The problem
Send back exactly the lines from the opening line of the records below through the one with "film of Au(001)".

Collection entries
######

formula & functional & remark & result \\
\hline
ScPt(110) [Pm-3m] on TiC(100) [Fm-3m] & r2SCAN+rVV10 & - & work of separation per unit area 2.36 J/m2; smallest cross-interface atomic separation 2.10 Å; contact potential -0.96 eV \\
film of Au(001) on fluorite-structured PbF$_{2}$(111) & r2SCAN+rVV10 & this method failed a lab check: a work of adhesion's change between two substrates & interface separation energy 0.60 J/m2; metal–substrate work of adhesion W$_{a}$ (not exceeding 2σ_metal) 0.60 J/m2; equilibrium wetting angle θ$_{eq}$ 125 degrees \\
Mo(110) on N-ended TaN(11−21) (ε-TaN structure) & r2SCAN+rVV10 & - & interface separation energy 3.82 J/m2; metal–substrate work of adhesion W$_{a}$ (not exceeding 2σ_metal) 3.82 J/m2; equilibrium wetting angle θ$_{eq}$ 82 degrees; equilibrium interfacial distance d$_{0}$ 1.07 Å \\
film of Pd(001) on wurtzite-structured BeO(10−10) & r2SCAN+rVV10 & this method failed a lab check: a work of adhesion's change between two substrates & interface separation energy 0.95 J/m2; metal–substrate work of adhesion W$_{a}$ (not exceeding 2σ_metal) 0.95 J/m2; equilibrium wetting angle θ$_{eq}$ 123 degrees \\
4H SiC(11-20) on Lu$_{2}$O$_{3}$(100) [Ia-3] & r2SCAN+rVV10 & - & work of separation per unit area 1.86 J/m2; smallest cross-interface atomic separation 1.63 Å; interfacial dipole 0.45 eV \\
ZrMo$_{2}$(100) [Fd-3m] on KNiF$_{3}$(100) [Pm-3m] & r2SCAN+rVV10 & this method failed a lab check: work of separation & work of separation per unit area 2.22 J/m2 \\
Pnnm InS(100) on Pm-3m TlBr(110) & r2SCAN+rVV10 & - & work of separation per unit area 0.15 J/m2; smallest cross-interface atomic separation 3.37 Å; interfacial dipole -0.26 eV \\
XeF$_{2}$(101) [I4/mmm] on CuCrO$_{2}$(1-102) [R-3m] & r2SCAN+rVV10 & - & work of separation per unit area 1.63 J/m2; smallest cross-interface atomic separation 1.77 Å; interfacial dipole 1.96 eV \\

HSEsol gives orthorhombic Bi₁₁In₂₀SbSe₄₈ (space group F222) a calculated band-gap energy of 1.75 eV. PBEsol gives orthorhombic WFeP (space group Pnma) a calculated band-gap energy of 0.00 eV. HSE06 predicts that trigonal Bi₂In₂Se₅ (space group P3̄m1) has a calculated band-gap energy of 0.00 eV. HSE06 gives orthorhombic cesium molybdate a calculated band-gap energy of 6.18 eV. GW (G0W0@r2SCAN) predicts that CsTaS3 (space group P63mc) (start: r²SCAN) has a calculated band-gap energy of 1.49 eV. DD-r2SCANH with spin-orbit coupling predicts that CuPt-ordered GaAlAs₂ has a calculated band-gap energy of 1.73 eV. HSE06 predicts that monoclinic scandium sesquichloride (Sc₂Cl₃) (space group C2/m) has a calculated band-gap energy of 1.06 eV. r2SCAN0 gives tetragonal Hf₇ZrO₁₆ (space group I4̄m2) a calculated band-gap energy of 7.38 eV. HSE06 gives orthorhombic ZnAlAsSe (space group Pmn2₁) a calculated band-gap energy of 2.42 eV. HSE06 gives monoclinic Cu₂HgSnSe₃S (space group Cm) a calculated band-gap energy of 0.43 eV. HSE06 predicts that HoInGe2O7 (space group C2) (remark: 4f levels left out) has a calculated band-gap energy of 4.74 eV. DD-RSH-CAM with spin-orbit coupling gives monoclinic Mg₃Mo₂O₉ (space group P2₁/m) a calculated band-gap energy of 7.75 eV. r2SCAN+rVV10 gives monoclinic Cu₂GaAlSe₂S₂ (space group C2) a calculated band-gap energy of 1.37 eV. HSE06 predicts that cubic Ba₄TiP₄ (space group P4̄3n) has a calculated band-gap energy of 1.68 eV. r2SCAN predicts that Nb3Cr3N (space group Fd-3m) has a calculated band-gap energy of 0.00 eV. r2SCAN predicts that orthorhombic cesium tin iodide (CsSnI₃) (space group Pnma) has a calculated band-gap energy of 2.36 eV. HSE06 gives orthorhombic Ca₃MgTe₄ (space group Cmmm) a calculated band-gap energy of 2.23 eV. r2SCAN0 gives rhombohedral Sr₇CaZr₈(BO₃)₁₆ (space group R3̄) a calculated band-gap energy of 7.70 eV. HSE06 predicts that tetragonal Sr₃Ge₂O₇ (space group I4/mmm) has a calculated band-gap energy of 3.48 eV. HSE06 gives VB2O4 (space group C2/c) a calculated band-gap energy of 4.87 eV. r2SCAN+rVV10 gives orthorhombic Dy₃Sb₂Se (space group Immm) (remark: 4f levels left out) a calculated band-gap energy of 0.00 eV. HSE06 predicts that trigonal GaSiO₃ (space group P3̄1m) has a calculated band-gap energy of 5.25 eV. an optimally tuned hybrid with spin-orbit coupling gives monoclinic Na₂Zn₃F₈ (space group C2/m) a calculated band-gap energy of 10.17 eV. B3LYP gives rhombohedral ScZn₈In₇P₈S₈ (space group R3m) a calculated band-gap energy of 1.92 eV. DD-r2SCANH with spin-orbit coupling predicts that trigonal SrMg₂P₂ (space group P3̄m1) has a calculated band-gap energy of 2.48 eV. HSEsol predicts that Mg16Sn15GeAs16P16 (space group C2) has a calculated band-gap energy of 1.74 eV. r2SCAN+rVV10 predicts that orthorhombic CuPtSbS₂ (space group Pnma) has a calculated band-gap energy of 0.00 eV. r2SCAN predicts that orthorhombic InB₃O₆ (space group Ibam) has a calculated band-gap energy of 3.04 eV. HSE06 predicts that trigonal GaGeO₃ (space group P3̄1m) has a calculated band-gap energy of 3.87 eV. HSE06+D3 predicts that AgGaTeSe (space group I212121) has a calculated band-gap energy of 1.42 eV. HSE06 predicts that Cu4ZrTe4 (space group P-43m) has a calculated band-gap energy of 2.02 eV. HSE06 predicts that Li4Hf3S8 (space group R-3m) has a calculated band-gap energy of 1.52 eV.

######

Answer section
formula & functional & remark & result \\
\hline
ScPt(110) [Pm-3m] on TiC(100) [Fm-3m] & r2SCAN+rVV10 & - & work of separation per unit area 2.36 J/m2; smallest cross-interface atomic separation 2.10 Å; contact potential -0.96 eV \\
film of Au(001) on fluorite-structured PbF$_{2}$(111) & r2SCAN+rVV10 & this method failed a lab check: a work of adhesion's change between two substrates & interface separation energy 0.60 J/m2; metal–substrate work of adhesion W$_{a}$ (not exceeding 2σ_metal) 0.60 J/m2; equilibrium wetting angle θ$_{eq}$ 125 degrees \\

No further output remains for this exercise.